- REQUIRED ACTION -
In the records below, find the line with "0.85 J/m2 |" and the line with "capture 2.46 eV |"; return exactly those lines and every line between them.

Saved entries

{"compound": "LaGaIn2O6", "space_group": "R3", "method": "MACE-MPA-0+D3(BJ) (machine-learned potential)", "lowest optical phonon at the zone centre (negative if imaginary) [cm⁻¹]": 114.2}
{"compound": "white tin (elemental tin)", "system": "ε_biax = +2% in the (001) plane, all other strains zero", "method": "PET-MAD-S 1.6 (machine-learned potential)", "lowest optical phonon at the zone centre (negative if imaginary) [cm⁻¹]": 37.24}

| Crystal | Space group | System | Functional | Result |
|---|---|---|---|---|
| Nb1 O5 P1 | P4/n | - | HSE06 | calculated band gap 4.97 eV |
| Ba5Ga6O14 | Cmc21 | - | r2SCANh | calculated least direct gap 4.47 eV; density 5.48 g/cm³; energy above competing phases 42 meV/atom |
| Li2PbO3 | C2/c | (11-3) surface | r2SCAN | surface energy 0.85 J/m2 |
| Bi3 Ga1 O6 | Cmc21 | - | an optimally tuned hybrid (PBE-based) | tuned share of exact exchange at short range 19.1 %; spread of the Wannier function that it's tuned on 2.14 Å² |
| Ca4 Mg1 N1 | Cmcm | - | optB86b-vdW | formation energy -0.46 eV/atom |
| monoclinic Gd2MoO6 | - | gap: HSE06, wavelength: 589, thickness: 500 | an independent-particle absorption spectrum (r2SCAN+U, shifted to HSE06's gap) | calculated height of the onset of absorption above the band gap 0.45 eV; refractive index at 589 nm 2.22; birefringence at 589 nm 0.105 |
| moganite (SiO2) | - | Ga substitutional on Si | r2SCAN, against HSE06's band edges | defect's acceptor level, above the valence-band top 2.60 eV; defect's deepest level, from the nearer band edge 2.60 eV; peak of the defect's emission 3.75 eV; defect's classical barrier to capture 2.46 eV |
| TaAlB | Cmcm | (010) surface | the study of adsorption in HSE06+D4 (starting from r2SCAN's structures) | adsorption energy of O by HSE06+D4 -1.55 eV |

Computed values

| Crystal | Space group | Case | Method | Remark | Result |
|---|---|---|---|---|---|
| Ba3Zr2TiO9 | P-3m1 | - | DFT (PBE) | doubtful | mh* (harmonic average over directions) 1.264 m₀ |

- PROBLEM SOLUTION -
| Li2PbO3 | C2/c | (11-3) surface | r2SCAN | surface energy 0.85 J/m2 |
| Bi3 Ga1 O6 | Cmc21 | - | an optimally tuned hybrid (PBE-based) | tuned share of exact exchange at short range 19.1 %; spread of the Wannier function that it's tuned on 2.14 Å² |
| Ca4 Mg1 N1 | Cmcm | - | optB86b-vdW | formation energy -0.46 eV/atom |
| monoclinic Gd2MoO6 | - | gap: HSE06, wavelength: 589, thickness: 500 | an independent-particle absorption spectrum (r2SCAN+U, shifted to HSE06's gap) | calculated height of the onset of absorption above the band gap 0.45 eV; refractive index at 589 nm 2.22; birefringence at 589 nm 0.105 |
| moganite (SiO2) | - | Ga substitutional on Si | r2SCAN, against HSE06's band edges | defect's acceptor level, above the valence-band top 2.60 eV; defect's deepest level, from the nearer band edge 2.60 eV; peak of the defect's emission 3.75 eV; defect's classical barrier to capture 2.46 eV |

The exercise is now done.